◆ Work required
Output each line of the data word for word, from the first through the line that holds "Task: estimate the ML model", and leave off whatever follows.

===== Records for this exercise =====

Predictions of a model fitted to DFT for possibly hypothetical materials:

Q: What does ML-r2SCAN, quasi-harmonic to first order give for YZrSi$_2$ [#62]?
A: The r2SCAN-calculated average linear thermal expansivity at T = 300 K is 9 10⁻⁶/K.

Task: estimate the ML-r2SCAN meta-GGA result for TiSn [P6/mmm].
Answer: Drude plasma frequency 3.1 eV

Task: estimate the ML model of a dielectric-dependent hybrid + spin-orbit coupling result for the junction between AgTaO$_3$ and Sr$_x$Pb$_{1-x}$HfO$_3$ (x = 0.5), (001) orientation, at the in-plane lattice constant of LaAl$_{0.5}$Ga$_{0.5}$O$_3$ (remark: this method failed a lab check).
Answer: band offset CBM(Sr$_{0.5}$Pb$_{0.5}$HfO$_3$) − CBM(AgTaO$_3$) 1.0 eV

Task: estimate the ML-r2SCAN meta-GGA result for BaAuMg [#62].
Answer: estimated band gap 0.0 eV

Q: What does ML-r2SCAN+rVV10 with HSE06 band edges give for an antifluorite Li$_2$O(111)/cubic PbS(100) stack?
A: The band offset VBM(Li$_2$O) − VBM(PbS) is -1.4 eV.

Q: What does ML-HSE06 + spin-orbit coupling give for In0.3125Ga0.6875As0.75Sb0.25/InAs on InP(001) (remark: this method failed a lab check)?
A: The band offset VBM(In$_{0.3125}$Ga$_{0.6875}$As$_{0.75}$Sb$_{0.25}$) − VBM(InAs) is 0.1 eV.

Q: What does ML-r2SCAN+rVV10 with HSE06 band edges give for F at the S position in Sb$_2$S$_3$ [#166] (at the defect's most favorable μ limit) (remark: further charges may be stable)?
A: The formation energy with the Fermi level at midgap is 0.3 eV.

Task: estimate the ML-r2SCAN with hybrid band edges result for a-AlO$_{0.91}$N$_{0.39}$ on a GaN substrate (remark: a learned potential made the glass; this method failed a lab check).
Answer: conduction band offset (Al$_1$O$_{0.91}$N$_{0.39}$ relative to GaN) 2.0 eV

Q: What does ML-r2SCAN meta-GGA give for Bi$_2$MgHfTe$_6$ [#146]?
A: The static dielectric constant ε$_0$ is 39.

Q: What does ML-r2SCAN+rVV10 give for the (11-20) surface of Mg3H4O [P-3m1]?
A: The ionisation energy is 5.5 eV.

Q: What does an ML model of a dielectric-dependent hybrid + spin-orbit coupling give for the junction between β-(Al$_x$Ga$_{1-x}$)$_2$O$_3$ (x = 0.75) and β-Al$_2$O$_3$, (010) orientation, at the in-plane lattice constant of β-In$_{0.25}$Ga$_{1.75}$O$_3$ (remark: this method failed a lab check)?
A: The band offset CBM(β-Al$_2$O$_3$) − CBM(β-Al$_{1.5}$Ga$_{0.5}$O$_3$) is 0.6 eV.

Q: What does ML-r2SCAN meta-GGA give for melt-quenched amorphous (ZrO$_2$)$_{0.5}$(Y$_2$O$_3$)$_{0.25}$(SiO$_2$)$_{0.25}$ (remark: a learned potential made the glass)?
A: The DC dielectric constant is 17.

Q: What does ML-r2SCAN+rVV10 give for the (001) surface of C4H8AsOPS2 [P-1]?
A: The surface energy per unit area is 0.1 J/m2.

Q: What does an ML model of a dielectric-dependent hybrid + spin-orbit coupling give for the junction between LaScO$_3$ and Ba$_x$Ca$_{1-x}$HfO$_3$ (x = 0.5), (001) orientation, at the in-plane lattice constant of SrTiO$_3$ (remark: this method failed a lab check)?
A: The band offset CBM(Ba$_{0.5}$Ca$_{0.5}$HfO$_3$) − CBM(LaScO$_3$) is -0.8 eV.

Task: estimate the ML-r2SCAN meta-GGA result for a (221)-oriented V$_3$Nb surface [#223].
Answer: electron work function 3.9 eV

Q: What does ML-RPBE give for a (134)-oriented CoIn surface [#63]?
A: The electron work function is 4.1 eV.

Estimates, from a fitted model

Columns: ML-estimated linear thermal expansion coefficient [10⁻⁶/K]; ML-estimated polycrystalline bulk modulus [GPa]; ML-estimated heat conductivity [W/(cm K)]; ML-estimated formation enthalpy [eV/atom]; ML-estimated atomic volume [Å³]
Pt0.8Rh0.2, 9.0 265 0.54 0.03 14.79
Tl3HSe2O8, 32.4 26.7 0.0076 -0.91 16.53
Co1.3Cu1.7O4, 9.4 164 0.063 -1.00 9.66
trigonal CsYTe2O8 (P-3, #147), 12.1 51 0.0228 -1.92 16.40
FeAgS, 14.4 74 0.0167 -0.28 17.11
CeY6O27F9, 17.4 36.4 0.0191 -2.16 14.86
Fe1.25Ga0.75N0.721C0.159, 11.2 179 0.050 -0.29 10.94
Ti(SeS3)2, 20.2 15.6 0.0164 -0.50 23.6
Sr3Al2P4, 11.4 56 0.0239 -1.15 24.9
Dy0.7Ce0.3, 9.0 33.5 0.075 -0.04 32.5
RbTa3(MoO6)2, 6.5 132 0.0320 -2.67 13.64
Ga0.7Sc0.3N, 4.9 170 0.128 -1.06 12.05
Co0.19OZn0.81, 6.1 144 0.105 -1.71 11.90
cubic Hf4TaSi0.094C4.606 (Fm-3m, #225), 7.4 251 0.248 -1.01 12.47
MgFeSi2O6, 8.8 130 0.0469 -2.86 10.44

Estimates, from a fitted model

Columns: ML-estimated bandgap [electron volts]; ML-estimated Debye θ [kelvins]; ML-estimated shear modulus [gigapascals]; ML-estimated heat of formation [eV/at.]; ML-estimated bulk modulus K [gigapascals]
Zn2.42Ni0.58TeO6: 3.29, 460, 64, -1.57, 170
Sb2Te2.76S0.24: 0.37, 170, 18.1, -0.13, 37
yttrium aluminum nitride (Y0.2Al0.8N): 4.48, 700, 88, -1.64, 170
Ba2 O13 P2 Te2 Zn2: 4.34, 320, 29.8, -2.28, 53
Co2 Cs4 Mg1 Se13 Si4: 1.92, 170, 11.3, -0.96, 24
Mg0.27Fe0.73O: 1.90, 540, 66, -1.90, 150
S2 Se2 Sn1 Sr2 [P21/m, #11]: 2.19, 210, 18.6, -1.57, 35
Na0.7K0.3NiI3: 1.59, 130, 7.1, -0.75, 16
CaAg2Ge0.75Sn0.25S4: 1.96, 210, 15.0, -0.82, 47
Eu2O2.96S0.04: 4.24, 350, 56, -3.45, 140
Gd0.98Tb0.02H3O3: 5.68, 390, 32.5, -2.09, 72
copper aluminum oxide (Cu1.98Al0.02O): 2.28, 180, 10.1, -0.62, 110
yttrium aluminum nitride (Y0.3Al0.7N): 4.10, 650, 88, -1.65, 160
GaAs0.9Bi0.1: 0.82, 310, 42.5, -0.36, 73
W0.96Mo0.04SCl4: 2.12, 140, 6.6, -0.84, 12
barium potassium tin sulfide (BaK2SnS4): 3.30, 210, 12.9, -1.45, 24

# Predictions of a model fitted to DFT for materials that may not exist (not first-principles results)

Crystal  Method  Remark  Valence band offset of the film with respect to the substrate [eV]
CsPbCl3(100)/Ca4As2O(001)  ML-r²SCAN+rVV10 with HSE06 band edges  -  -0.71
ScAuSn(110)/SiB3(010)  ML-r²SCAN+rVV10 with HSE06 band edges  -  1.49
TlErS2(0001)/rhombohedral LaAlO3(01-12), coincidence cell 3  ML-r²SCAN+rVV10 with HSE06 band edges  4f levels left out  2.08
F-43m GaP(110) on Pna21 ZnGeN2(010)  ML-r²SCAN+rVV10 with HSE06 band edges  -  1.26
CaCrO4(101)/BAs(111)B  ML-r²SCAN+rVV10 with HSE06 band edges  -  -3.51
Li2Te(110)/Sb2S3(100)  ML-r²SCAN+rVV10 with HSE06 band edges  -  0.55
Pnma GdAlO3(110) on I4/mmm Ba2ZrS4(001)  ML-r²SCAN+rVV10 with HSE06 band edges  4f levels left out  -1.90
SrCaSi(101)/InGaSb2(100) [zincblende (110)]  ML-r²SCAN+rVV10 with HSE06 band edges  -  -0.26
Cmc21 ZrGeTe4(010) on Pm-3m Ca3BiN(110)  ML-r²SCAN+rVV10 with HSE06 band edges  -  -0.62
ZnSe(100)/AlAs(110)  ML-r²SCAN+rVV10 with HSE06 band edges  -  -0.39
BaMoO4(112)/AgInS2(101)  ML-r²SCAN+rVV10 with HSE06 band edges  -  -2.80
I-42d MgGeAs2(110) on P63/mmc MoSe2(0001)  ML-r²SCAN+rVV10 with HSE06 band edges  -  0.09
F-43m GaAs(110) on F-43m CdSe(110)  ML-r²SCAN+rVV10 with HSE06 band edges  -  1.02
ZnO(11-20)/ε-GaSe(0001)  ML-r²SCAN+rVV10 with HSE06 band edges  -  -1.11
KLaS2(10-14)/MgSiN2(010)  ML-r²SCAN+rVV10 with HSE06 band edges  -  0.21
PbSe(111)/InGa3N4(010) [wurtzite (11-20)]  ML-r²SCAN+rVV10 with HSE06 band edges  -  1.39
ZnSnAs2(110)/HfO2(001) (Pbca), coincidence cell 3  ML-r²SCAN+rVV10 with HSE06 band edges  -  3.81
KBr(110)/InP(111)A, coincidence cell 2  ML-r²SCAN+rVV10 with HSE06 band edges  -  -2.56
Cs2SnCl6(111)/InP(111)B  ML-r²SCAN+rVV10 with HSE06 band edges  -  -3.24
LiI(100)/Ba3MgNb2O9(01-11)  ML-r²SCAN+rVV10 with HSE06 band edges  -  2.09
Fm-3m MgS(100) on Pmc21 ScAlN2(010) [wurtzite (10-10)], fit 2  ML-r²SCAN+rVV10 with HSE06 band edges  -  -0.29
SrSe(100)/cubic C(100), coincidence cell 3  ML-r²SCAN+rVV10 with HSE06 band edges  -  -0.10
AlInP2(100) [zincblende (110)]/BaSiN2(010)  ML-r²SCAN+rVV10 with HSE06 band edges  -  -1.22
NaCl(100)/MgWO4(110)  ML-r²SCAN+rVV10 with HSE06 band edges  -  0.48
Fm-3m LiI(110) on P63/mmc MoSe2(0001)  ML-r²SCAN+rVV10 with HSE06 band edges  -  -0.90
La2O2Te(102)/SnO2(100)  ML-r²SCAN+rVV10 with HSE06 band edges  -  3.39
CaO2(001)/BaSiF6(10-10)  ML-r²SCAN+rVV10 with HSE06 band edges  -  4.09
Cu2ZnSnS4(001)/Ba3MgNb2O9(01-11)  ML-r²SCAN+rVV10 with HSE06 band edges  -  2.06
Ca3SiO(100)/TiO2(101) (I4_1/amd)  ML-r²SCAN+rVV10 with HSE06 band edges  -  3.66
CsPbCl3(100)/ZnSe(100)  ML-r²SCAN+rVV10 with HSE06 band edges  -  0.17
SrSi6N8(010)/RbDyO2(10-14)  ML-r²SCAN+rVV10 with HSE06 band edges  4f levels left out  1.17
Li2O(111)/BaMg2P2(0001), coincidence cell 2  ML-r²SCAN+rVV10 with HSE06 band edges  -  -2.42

=====

◆ Solution
Predictions of a model fitted to DFT for possibly hypothetical materials:

Q: What does ML-r2SCAN, quasi-harmonic to first order give for YZrSi$_2$ [#62]?
A: The r2SCAN-calculated average linear thermal expansivity at T = 300 K is 9 10⁻⁶/K.

Task: estimate the ML-r2SCAN meta-GGA result for TiSn [P6/mmm].
Answer: Drude plasma frequency 3.1 eV

Task: estimate the ML model of a dielectric-dependent hybrid + spin-orbit coupling result for the junction between AgTaO$_3$ and Sr$_x$Pb$_{1-x}$HfO$_3$ (x = 0.5), (001) orientation, at the in-plane lattice constant of LaAl$_{0.5}$Ga$_{0.5}$O$_3$ (remark: this method failed a lab check).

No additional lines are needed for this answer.